_TASK BRIEF_. Scan the entries below for the word "Immm", then copy each line that holds it.

(Stored data)
1. CsBe4P3 [P4/mmm]: ML-r²SCAN+rVV10 energy separation to the next conduction band 0.78 eV
2. CsNa₂LaBr₆ [R3, No. 146]: ML-r²SCAN+rVV10 energy separation to the next conduction band 0.03 eV
3. KRbCa₂P₂ [P4/nmm, No. 129]: ML-r²SCAN+rVV10 energy separation to the next conduction band 0.36 eV
4. Mn₃SrNb₂S₉ [Cc, No. 9]: ML-r2SCAN meta-GGA energy separation to the next conduction band 0.06 eV
5. gamma-K₂CO₃: ML-r2SCAN meta-GGA energy separation to the next conduction band 1.04 eV
6. ZnAlAsSe [I422, No. 97]: ML-r2SCAN meta-GGA energy separation to the next conduction band 0.49 eV
7. Be₇SiN₆ [P3̄m1, No. 164]: ML-r2SCAN meta-GGA energy separation to the next conduction band 1.08 eV
8. Eu₃Ir₂H₁₂ [P3̄m1, No. 164]: ML-r2SCAN meta-GGA energy separation to the next conduction band 0.71 eV
9. V₃AsP₆O₂₄ [R3, No. 146]: ML-r2SCAN meta-GGA energy separation to the next conduction band 0.03 eV
10. BaPdS [Immm, No. 71]: ML-r2SCAN meta-GGA energy separation to the next conduction band 1.03 eV
11. C11H17N3O3 [Pc]: ML-r²SCAN+rVV10 energy separation to the next conduction band 0.01 eV
12. TiNiSn [F4̄3m, No. 216]: ML-r2SCAN meta-GGA energy separation to the next conduction band 0.62 eV
13. SrMg₂CdCl₈ [R3̄m, No. 166]: ML-r2SCAN meta-GGA energy separation to the next conduction band 1.39 eV
14. Sc₂Mo₃O₁₂ [Fddd, No. 70]: ML-r2SCAN meta-GGA energy separation to the next conduction band 0.07 eV
15. NbHCl₆ [P1̄, No. 2]: ML-r²SCAN+rVV10 energy separation to the next conduction band 0.13 eV
16. Pd2SeBr2 [I41/amd]: ML-r²SCAN+rVV10 energy separation to the next conduction band 0.19 eV
17. GaSi₃N₅ [Cm, No. 8]: ML-r²SCAN+rVV10 energy separation to the next conduction band 0.91 eV
18. Rb₂NaGaAs₂ [Ibam, No. 72]: ML-r²SCAN+rVV10 energy separation to the next conduction band 0.51 eV
19. Al₂Zn₉BP₃O₂₁ [P6̄, No. 174]: ML-r2SCAN meta-GGA energy separation to the next conduction band 1.29 eV
20. Cs₂Pb₂USe₆ [P1̄, No. 2]: ML-r²SCAN+rVV10 energy separation to the next conduction band 0.14 eV
21. LiMnSbO₅ [C2/c, No. 15]: ML-r2SCAN meta-GGA energy separation to the next conduction band 0.50 eV
22. ordered HgBr₁.₅Cl₀.₅ [C2/m, No. 12]: ML-r²SCAN+rVV10 energy separation to the next conduction band 0.91 eV
23. Rb2SrCd2Se4 [C2/m]: ML-r²SCAN+rVV10 energy separation to the next conduction band 1.06 eV
24. Li₂LaYS₄ [P2/m, No. 10]: ML-r²SCAN+rVV10 energy separation to the next conduction band 0.57 eV
25. C₉H₁₀AuNO₅S [P1̄, No. 2]: ML-r²SCAN+rVV10 energy separation to the next conduction band 0.16 eV
26. Cs₃AlF₆ [Pm, No. 6]: ML-r²SCAN+rVV10 energy separation to the next conduction band 1.01 eV
27. Ba₃TeS₂ [Immm, No. 71]: ML-r²SCAN+rVV10 energy separation to the next conduction band 0.43 eV
28. FrBi2F7 [Cmmm]: ML-r²SCAN+rVV10 energy separation to the next conduction band 0.40 eV
29. Zn₂AgInS₄ [I4̄2m, No. 121]: ML-r2SCAN meta-GGA energy separation to the next conduction band 1.77 eV
30. Nd₅As₂O₁₀Cl [C2/m, No. 12]: ML-r2SCAN meta-GGA energy separation to the next conduction band 0.50 eV
31. Cs2KNb3Cl18 [Pmm2]: ML-r²SCAN+rVV10 energy separation to the next conduction band 0.00 eV
32. Mg24U7InN31 [P-1]: ML-r2SCAN meta-GGA energy separation to the next conduction band 0.10 eV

_ANSWER SECTION_.
10. BaPdS [Immm, No. 71]: ML-r2SCAN meta-GGA energy separation to the next conduction band 1.03 eV
27. Ba₃TeS₂ [Immm, No. 71]: ML-r²SCAN+rVV10 energy separation to the next conduction band 0.43 eV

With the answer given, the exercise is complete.